WHAT THE TASK ASKS
For this exercise, report every line of the material that includes "phase".

= = = =

* amorphous In-Ga-Zn oxide (In:Ga:Zn = 3:1:2), Zn atom (bonded to 4 O; 3.45 Å from the defect) at an O vacancy (charge 0; the missing O was bonded to 2 In and 1 Ga; nearest metals In at 1.5 Å, In at 1.6 Å, Ga at 2.9 Å, Ga at 3.1 Å and In at 3.4 Å): r2SCAN meta-GGA (remark: not checked against measurements; a learned potential made the glass; it may ionize in a larger cell; includes a lasting rearrangement of the glass; with the core hole its sign may differ) ΔEB(Zn 1s, initial state) with respect to the pristine-film Zn average -0.16 eV, initial-state Zn 1s core-level binding energy shift relative to the same atom in the defect-free structure 0.00 eV
* Pt(111) with a terrace O coverage of 0.9 nm⁻², etch step *PtO + *O → PtO2(g) (the Pt is an adatom, and takes O from the terrace), 1.07 nm² cell: RPBE//r2SCAN+rVV10 (remark: not checked against measurements; its electronic state is in doubt) overall reaction energy to the desorbed products 1.27 eV, ΔE_rxn (to adsorbed products) 0.30 eV, desorption energy of the gaseous reaction product 0.97 eV
* non-crystalline HfO2 layer over a non-crystalline InGaZnO4 underlayer, model's only O atom bonded to four Zn in the amorphous InGaZnO4 in a stack: PBEsol on HSE06 geometries (remark: atoms' shifts narrowly missed their lab check; one small model of the interface) O 1s ΔBE (initial state) vs. the a-InGaZnO4 interior average -0.53 eV
* isolated system of one neutral niobium atom and one neutral gold atom, lowest electronic state found, classical scattering by the repulsive part of the potential, by centre-of-mass energy: scalar-relativistic PBE0 (remark: not checked against measurements) elastic momentum-transfer cross section Qm at 100 eV 5.15 Å², elastic momentum-transfer cross section Qm at 300 eV 3.40 Å², elastic momentum-transfer cross section Qm at 1000 eV 2.01 Å², elastic momentum-transfer cross section Qm at 3000 eV 1.12 Å²
* Ruddlesden-Popper Sr3Ti2O7 with 2 K for Sr and 2 Ta for Ti in 2 formula units, lowest arrangement found, stress-free, space group C2, the ideal Ruddlesden-Popper cell's axes a ≤ b, single domain at 0 K and fixed strain: DFT-LDA (remark: the same calculation in r2SCAN+rVV10 missed its lab check) dielectric constant along a between fields of ±1 MV/cm 81.4, P_ind along a at 1 MV/cm 7.12 μC/cm², dielectric energy density under a field of 1 MV/cm applied along a 3.32 J/cm³
* dissociative attachment of a free electron to ZnH(SiH3) (gas phase, products Zn(SiH3)⁻ and H): CCSD(T)//ωB97X-D3(BJ) (remark: not checked against measurements) thermodynamic threshold energy at 0 K 1.94 eV
* monoclinic gallium oxide, lithium-on-gallium substitution (LiGa), tetrahedral Ga site, charge -2, no free-carrier scattering, averaged over directions: PBEsol (partly with r2SCAN force constants) + T-matrix and Boltzmann transport (remark: the same calculation in r2SCAN missed its lab check on dopants that give free carriers; the defect's scattering is probably a little low; the change in the bonds probably reaches beyond the atoms calculated) lattice thermal conductivity at room temperature for a defect concentration of 1 × 10¹⁷ cm⁻³ 17.0 W/(m K), phonon thermal conductivity at room temperature and a defect density of 1 × 10¹⁸ cm⁻³ 16.9 W/(m K), phonon thermal conductivity at room temperature and a defect density of 1 × 10¹⁹ cm⁻³ 16.7 W/(m K), κph (T = 300 K, N_def = 1 × 10²⁰ cm⁻³) 15.0 W/(m K), kL (300 K, defect conc. 1e21 cm⁻³) 9.19 W/(m K)
* second transition state in the aqueous cleavage of the Zn-O bond of Zn(OH)(H2O)2-OZn(OH)(H2O)2 (a cluster model of an oxide of In, Ga, Zn or Sn, such as IGZO or ITO) by HF2⁻, 3 further explicit waters, etchant at 1 mol/L, a path on which the metal first binds the new group; at this point: Zn-O forms and Zn-O breaks: ωB97M-V/SMD//B3LYP-D4 Zn-O Wiberg bond order (bond to the leaving group) 0.06, charge of the central Zn in Knizia's intrinsic atomic orbital scheme 1.56 e, net atomic charge of the leaving O from IAO population analysis -1.13 e, WBI of the forming Zn–O bond 0.12
* gas-phase dissociation Al(C5Me5)Me2 → AlMe2 + C5Me5: PBE0-D3(BJ)//ωB97X-D3(BJ) (remark: not checked against measurements) bond cleavage energy at 0 K 3.14 eV
* amorphous InGaZnO4 of low density (4.75 g/cm³), 12 O atoms (those within 4 Å of the defect) at an O vacancy (charge +2; the missing O was bonded to 3 In and 1 Ga; nearest metals In at 2.4 Å, In at 2.6 Å, Ga at 2.7 Å, In at 3.0 Å and Zn at 3.6 Å): r2SCAN meta-GGA (remark: not checked against measurements; a learned potential made the glass; the structure isn't a minimum in HSE06; includes a lasting rearrangement of the glass; without the cell's charged background, about 0.2 eV higher per unit of positive charge) average initial-state O 1s core-level binding energy shift relative to the same atoms in the defect-free structure 0.23 eV
* 3C-silicon carbide (F-43m, no. 216), boron at an interstitial site (B_i), charge +1, no free-carrier scattering, 1e20 defects/cm³: r2SCAN + T-matrix and Boltzmann transport (remark: this method missed its lab check on dopants that give free carriers; the defect's scattering is probably a little low; may not be converged in the phonon mesh) LTC at room temperature with the defect modelled as massless and altering only the interatomic force constants 313 W/(m K)
* CH2NH2(ads) → CH2NH(ads) + H(ads) on Al-terminated RuAl(100): r2SCAN+rVV10//rev-vdW-DF2 (remark: not checked against measurements) ΔrE for separately adsorbed species 0.58 eV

= = = =

SOLVED PROBLEM
* dissociative attachment of a free electron to ZnH(SiH3) (gas phase, products Zn(SiH3)⁻ and H): CCSD(T)//ωB97X-D3(BJ) (remark: not checked against measurements) thermodynamic threshold energy at 0 K 1.94 eV
* gas-phase dissociation Al(C5Me5)Me2 → AlMe2 + C5Me5: PBE0-D3(BJ)//ωB97X-D3(BJ) (remark: not checked against measurements) bond cleavage energy at 0 K 3.14 eV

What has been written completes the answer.